» **Your goal**:
Determine the number of lines in the data that contain "results", and write only that number.

» **Information shown**:

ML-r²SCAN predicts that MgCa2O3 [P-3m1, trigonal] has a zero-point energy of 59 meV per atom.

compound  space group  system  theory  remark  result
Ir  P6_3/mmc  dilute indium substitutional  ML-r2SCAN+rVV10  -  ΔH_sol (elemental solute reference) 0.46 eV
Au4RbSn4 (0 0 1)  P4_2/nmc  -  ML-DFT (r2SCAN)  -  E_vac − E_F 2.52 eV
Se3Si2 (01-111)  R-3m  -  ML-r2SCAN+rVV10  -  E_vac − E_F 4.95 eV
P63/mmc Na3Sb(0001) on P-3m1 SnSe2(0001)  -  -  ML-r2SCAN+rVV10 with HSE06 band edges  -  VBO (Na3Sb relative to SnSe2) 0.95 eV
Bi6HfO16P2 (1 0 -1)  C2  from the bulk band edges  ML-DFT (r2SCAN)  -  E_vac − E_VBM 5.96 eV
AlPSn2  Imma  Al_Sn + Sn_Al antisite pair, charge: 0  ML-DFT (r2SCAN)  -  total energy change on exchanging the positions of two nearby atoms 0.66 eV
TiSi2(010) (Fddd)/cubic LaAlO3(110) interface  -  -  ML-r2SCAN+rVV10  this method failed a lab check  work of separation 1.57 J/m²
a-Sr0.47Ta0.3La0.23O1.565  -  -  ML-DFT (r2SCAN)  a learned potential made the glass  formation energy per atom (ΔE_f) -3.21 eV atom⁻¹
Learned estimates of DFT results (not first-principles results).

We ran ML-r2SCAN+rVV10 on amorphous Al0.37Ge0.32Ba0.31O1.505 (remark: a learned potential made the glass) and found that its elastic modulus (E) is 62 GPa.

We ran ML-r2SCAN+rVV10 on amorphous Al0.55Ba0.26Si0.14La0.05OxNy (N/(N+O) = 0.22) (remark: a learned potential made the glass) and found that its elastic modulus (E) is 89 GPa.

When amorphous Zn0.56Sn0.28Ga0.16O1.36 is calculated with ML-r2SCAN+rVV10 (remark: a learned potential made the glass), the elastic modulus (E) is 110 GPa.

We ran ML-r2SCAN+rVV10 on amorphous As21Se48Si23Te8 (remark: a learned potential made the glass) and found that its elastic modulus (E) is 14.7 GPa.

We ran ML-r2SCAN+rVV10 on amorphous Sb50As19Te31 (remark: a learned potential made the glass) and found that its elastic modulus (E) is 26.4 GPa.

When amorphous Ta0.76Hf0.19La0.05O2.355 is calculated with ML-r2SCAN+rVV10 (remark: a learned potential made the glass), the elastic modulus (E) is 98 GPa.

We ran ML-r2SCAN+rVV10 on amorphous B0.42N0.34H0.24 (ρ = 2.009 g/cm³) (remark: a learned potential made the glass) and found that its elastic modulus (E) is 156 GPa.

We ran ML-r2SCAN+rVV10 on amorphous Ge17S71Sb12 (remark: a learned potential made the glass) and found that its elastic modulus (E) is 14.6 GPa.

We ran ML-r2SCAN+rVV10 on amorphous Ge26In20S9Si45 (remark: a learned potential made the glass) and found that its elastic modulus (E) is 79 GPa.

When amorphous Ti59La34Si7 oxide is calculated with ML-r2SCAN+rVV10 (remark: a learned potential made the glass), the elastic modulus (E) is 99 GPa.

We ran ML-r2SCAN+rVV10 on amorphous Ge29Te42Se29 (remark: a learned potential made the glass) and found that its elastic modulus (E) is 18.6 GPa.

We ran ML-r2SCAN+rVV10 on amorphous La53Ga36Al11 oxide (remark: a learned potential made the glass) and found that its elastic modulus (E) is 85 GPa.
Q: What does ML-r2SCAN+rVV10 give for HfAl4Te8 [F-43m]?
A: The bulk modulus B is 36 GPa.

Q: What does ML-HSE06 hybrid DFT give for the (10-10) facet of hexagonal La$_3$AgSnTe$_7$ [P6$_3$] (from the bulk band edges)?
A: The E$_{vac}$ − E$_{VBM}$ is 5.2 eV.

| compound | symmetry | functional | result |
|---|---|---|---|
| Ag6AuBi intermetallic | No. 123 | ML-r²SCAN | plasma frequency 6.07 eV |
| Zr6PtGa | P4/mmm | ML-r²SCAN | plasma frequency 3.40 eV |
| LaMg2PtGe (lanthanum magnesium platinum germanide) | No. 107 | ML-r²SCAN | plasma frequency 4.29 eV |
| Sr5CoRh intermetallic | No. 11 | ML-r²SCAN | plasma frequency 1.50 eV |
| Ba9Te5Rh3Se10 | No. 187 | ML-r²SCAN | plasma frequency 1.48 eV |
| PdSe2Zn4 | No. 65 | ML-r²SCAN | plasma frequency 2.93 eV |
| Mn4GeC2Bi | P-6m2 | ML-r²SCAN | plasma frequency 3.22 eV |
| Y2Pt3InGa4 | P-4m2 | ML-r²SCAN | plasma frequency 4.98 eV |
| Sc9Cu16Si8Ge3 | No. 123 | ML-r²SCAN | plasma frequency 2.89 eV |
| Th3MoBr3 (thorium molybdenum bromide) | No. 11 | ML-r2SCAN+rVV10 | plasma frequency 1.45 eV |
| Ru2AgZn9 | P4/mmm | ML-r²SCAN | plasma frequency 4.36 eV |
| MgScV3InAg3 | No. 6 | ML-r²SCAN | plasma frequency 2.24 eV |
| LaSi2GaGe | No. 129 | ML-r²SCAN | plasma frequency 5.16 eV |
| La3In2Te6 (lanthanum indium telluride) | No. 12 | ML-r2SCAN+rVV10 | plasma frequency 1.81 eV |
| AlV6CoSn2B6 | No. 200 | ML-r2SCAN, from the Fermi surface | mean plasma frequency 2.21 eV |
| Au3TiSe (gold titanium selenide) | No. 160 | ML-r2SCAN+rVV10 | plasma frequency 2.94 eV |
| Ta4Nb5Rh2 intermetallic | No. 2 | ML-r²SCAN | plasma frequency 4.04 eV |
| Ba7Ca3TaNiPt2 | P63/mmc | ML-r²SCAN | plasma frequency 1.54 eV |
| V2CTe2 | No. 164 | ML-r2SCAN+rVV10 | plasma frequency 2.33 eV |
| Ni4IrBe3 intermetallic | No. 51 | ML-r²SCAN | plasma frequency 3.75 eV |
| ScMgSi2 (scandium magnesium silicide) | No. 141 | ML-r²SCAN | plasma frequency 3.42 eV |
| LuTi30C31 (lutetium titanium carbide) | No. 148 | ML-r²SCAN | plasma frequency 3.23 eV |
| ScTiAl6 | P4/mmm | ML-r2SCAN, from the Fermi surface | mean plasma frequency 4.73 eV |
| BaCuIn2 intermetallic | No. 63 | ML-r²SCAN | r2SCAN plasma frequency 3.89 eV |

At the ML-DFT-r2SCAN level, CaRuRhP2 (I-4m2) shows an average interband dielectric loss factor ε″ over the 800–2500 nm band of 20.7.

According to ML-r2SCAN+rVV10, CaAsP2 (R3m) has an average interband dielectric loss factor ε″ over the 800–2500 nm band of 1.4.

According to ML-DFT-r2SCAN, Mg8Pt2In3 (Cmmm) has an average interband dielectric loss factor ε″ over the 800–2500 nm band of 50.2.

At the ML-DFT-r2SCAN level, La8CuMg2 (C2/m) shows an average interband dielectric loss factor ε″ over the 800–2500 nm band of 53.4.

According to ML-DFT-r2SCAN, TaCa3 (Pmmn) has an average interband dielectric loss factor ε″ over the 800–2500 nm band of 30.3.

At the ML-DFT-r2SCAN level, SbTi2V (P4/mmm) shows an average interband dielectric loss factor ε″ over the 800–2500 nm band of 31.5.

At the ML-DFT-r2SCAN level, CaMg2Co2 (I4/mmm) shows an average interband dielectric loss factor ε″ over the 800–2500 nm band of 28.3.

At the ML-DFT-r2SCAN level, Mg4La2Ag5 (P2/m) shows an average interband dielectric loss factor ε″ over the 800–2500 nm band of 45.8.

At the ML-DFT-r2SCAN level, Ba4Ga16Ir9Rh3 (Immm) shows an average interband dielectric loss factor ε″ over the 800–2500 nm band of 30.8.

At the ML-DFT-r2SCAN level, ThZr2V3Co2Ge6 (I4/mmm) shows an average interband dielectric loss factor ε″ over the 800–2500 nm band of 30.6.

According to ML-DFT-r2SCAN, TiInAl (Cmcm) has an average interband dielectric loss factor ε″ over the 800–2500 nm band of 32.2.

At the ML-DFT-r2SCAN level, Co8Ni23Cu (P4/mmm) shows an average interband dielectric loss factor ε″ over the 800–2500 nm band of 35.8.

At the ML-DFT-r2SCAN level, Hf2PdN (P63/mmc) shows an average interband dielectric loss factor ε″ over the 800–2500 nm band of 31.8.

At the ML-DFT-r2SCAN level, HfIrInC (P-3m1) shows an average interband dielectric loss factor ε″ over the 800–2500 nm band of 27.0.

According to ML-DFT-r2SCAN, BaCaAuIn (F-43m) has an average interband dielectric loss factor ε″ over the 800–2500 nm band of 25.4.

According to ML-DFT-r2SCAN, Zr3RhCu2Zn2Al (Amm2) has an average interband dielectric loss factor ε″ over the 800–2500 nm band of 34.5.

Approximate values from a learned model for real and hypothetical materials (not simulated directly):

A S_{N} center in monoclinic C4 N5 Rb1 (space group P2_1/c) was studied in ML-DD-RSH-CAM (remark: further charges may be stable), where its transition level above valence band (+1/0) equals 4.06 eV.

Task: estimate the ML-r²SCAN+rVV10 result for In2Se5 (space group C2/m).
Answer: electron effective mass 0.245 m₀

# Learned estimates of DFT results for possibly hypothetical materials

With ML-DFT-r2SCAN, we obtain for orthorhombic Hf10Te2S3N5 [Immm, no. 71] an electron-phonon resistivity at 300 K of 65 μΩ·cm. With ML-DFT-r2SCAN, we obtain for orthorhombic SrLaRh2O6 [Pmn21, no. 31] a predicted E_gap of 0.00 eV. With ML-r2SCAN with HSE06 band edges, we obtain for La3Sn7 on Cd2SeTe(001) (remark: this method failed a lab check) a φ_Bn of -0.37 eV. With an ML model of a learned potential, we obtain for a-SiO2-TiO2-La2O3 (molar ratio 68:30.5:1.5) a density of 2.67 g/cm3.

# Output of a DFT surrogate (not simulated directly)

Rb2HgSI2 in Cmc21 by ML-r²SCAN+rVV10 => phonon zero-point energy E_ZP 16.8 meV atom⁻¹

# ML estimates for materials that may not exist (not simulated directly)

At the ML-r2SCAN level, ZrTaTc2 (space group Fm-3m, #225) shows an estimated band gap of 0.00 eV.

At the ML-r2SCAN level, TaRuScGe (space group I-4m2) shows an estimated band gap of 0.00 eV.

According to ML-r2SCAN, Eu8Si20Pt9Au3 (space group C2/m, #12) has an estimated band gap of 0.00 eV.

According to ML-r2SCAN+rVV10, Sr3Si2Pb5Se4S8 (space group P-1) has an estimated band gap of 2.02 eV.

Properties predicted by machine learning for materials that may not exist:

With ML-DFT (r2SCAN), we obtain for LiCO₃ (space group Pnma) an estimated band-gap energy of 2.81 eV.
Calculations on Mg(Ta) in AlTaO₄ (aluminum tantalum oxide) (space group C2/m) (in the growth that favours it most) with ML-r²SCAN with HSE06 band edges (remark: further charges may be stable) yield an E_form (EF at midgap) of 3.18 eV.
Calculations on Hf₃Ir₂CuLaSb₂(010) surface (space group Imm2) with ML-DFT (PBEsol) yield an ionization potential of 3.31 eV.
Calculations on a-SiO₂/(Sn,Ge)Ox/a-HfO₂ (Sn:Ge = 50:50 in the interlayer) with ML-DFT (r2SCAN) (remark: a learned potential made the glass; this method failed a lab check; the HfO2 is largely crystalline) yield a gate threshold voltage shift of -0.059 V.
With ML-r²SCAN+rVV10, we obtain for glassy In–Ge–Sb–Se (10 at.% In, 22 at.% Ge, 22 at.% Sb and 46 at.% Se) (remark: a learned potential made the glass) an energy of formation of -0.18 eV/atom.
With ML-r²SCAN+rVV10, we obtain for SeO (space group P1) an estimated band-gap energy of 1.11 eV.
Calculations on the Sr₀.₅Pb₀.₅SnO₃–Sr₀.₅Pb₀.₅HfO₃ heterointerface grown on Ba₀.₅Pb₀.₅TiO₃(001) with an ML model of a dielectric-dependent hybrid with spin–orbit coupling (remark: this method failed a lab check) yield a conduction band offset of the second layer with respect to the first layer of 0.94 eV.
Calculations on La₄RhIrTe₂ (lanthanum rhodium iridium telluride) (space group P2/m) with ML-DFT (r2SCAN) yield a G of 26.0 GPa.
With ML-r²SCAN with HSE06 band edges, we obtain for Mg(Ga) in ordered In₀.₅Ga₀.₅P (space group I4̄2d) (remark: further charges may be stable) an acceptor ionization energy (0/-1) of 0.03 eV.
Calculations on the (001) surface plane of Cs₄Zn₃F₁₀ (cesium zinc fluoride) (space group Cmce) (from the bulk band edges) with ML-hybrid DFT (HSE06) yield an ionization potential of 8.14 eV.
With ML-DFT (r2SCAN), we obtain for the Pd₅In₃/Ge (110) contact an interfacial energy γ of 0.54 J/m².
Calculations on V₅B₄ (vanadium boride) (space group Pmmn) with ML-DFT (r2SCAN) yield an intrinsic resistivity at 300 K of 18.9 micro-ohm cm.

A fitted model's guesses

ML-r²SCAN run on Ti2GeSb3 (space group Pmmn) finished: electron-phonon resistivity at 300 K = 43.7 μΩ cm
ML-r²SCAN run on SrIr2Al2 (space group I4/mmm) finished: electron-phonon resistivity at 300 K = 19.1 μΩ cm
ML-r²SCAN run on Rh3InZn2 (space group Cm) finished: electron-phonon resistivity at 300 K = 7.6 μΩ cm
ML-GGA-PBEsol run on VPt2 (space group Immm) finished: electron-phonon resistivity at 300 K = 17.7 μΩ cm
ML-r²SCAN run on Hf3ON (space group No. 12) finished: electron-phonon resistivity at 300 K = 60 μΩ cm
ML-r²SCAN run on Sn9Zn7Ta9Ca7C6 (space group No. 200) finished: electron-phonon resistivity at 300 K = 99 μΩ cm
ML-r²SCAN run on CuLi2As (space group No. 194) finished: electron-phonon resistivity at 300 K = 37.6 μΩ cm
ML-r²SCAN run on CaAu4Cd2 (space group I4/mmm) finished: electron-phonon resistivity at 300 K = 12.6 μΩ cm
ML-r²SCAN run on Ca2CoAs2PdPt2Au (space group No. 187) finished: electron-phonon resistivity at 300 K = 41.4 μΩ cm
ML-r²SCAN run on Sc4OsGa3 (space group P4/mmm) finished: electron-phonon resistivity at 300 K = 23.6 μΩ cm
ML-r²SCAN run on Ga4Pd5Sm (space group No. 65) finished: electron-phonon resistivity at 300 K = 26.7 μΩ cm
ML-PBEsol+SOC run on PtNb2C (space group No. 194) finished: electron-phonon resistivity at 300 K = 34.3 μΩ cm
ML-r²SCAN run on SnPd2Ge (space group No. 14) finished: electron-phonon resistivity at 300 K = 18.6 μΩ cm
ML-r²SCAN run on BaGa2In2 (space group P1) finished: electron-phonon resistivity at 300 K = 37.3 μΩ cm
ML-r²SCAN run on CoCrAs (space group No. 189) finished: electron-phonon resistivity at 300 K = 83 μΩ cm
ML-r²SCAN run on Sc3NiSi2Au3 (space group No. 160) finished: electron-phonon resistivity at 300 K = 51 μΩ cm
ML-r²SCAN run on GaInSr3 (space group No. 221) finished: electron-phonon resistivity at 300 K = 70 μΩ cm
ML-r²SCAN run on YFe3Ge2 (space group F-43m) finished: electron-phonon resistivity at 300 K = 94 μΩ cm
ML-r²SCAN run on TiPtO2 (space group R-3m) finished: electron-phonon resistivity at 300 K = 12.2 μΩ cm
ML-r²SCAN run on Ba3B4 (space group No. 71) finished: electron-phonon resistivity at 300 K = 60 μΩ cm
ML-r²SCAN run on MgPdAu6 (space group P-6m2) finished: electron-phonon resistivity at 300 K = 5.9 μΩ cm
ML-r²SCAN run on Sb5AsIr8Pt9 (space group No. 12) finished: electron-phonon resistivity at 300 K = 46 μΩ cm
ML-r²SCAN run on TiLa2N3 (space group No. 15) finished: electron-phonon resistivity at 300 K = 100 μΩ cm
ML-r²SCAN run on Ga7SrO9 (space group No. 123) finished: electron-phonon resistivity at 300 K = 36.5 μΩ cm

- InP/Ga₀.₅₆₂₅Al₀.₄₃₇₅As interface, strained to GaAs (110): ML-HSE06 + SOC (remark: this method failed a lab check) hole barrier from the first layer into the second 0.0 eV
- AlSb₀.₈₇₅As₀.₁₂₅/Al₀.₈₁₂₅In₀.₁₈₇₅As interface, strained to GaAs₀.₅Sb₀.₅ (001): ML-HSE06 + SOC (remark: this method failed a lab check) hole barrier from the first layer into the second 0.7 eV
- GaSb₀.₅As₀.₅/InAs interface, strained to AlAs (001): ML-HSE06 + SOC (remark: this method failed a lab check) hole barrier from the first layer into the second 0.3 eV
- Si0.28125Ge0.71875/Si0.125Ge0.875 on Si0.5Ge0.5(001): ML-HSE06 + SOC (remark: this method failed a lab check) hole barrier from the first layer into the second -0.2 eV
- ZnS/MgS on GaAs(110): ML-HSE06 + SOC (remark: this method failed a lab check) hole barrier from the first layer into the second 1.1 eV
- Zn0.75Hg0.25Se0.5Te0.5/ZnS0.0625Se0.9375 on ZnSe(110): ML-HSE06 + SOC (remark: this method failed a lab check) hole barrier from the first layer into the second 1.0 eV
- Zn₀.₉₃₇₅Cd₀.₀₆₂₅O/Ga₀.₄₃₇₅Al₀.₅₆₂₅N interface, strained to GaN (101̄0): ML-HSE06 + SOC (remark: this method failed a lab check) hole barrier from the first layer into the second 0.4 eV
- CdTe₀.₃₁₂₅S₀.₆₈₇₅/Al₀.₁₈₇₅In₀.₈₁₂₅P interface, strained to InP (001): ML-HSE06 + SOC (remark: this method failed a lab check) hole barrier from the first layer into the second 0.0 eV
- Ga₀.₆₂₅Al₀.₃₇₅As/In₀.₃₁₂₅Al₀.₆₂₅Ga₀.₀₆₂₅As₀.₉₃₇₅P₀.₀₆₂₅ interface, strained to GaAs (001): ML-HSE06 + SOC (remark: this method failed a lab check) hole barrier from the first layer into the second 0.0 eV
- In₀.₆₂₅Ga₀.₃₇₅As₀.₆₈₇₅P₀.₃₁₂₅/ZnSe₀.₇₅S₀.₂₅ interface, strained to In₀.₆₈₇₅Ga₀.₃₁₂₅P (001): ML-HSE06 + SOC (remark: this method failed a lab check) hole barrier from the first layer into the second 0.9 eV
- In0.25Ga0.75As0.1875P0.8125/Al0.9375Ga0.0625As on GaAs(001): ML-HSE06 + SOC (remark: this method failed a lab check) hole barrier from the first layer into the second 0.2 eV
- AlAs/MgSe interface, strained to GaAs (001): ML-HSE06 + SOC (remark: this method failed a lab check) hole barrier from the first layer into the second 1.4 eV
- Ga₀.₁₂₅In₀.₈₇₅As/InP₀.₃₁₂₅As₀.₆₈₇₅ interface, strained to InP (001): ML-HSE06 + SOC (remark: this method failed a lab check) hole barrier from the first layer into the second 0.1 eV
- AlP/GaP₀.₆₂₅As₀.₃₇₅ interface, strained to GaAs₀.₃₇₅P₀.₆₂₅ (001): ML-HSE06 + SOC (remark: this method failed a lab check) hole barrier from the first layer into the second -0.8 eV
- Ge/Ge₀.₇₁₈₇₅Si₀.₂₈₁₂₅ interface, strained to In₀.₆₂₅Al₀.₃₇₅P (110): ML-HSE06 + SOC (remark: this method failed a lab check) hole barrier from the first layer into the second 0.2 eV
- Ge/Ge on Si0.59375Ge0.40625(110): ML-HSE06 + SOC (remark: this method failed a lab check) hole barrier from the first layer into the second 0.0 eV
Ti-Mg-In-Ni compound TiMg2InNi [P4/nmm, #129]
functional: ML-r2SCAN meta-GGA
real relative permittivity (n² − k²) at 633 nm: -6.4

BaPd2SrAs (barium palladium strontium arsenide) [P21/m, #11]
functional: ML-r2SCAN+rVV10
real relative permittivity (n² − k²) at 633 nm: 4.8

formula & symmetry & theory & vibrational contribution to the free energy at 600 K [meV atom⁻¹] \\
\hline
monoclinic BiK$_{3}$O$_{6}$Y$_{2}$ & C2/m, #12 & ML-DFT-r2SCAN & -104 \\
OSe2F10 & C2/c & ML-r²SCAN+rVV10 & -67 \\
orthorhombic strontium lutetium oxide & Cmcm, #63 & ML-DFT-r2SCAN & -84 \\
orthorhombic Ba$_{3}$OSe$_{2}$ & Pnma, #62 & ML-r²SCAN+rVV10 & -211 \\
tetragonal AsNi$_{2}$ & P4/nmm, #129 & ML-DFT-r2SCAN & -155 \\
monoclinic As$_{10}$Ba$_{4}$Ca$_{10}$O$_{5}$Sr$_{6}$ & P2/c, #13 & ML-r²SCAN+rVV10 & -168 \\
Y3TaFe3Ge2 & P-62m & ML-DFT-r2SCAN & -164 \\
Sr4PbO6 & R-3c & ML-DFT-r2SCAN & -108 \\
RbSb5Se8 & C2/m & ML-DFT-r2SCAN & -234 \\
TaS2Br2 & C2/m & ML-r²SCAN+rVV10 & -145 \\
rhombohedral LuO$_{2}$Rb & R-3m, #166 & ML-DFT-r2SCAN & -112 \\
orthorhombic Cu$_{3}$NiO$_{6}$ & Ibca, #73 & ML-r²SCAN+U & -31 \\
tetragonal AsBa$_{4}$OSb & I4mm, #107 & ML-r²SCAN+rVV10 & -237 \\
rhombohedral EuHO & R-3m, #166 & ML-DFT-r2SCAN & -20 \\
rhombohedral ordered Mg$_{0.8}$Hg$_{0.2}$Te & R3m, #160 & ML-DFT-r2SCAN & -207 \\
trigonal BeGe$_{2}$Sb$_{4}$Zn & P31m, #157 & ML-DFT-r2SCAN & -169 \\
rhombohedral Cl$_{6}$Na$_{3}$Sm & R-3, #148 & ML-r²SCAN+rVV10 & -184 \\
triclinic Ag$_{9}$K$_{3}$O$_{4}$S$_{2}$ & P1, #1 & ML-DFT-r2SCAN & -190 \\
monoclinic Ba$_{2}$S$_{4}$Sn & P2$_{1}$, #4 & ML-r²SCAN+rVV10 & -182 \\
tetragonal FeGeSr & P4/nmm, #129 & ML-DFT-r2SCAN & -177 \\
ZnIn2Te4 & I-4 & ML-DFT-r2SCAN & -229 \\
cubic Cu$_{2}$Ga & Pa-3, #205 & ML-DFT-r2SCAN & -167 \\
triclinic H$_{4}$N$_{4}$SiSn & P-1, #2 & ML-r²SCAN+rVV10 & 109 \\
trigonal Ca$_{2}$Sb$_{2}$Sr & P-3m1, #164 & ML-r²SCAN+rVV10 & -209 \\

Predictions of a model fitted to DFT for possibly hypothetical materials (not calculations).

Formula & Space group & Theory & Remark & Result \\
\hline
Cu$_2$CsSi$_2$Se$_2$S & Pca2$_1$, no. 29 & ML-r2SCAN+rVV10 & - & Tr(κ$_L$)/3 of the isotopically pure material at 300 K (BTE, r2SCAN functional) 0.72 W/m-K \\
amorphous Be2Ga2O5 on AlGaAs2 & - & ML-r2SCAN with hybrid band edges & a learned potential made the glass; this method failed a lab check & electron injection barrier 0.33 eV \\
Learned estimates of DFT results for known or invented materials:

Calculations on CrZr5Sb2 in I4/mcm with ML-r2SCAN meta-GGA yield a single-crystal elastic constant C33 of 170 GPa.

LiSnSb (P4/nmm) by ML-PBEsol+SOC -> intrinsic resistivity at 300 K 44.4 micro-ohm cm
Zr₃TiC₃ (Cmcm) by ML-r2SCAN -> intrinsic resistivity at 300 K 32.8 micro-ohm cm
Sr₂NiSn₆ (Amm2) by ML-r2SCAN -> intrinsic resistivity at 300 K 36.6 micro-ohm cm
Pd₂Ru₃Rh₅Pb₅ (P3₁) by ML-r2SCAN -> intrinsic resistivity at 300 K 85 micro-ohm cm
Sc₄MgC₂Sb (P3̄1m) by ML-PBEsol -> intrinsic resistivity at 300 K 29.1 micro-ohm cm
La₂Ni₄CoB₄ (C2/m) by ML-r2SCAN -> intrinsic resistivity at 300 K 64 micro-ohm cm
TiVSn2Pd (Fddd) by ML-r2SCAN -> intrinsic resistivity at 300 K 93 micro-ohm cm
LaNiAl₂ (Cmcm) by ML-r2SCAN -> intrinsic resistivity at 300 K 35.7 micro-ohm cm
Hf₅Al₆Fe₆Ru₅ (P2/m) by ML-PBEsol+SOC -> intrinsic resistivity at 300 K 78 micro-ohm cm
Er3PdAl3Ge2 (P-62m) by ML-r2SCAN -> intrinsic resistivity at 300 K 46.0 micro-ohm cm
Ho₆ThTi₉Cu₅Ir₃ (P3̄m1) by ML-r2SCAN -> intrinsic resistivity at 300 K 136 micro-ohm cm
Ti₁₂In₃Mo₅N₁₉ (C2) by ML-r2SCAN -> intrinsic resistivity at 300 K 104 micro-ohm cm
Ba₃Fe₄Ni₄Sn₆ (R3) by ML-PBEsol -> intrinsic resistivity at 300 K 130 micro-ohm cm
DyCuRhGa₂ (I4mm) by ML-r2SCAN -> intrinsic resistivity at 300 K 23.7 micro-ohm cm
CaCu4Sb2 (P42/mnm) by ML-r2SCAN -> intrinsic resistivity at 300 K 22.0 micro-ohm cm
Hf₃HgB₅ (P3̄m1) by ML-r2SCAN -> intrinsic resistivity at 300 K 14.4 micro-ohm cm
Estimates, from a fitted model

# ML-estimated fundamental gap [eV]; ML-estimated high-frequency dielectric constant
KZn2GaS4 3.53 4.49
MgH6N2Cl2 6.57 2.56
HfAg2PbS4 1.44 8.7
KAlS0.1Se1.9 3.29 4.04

» **Answer area**:
3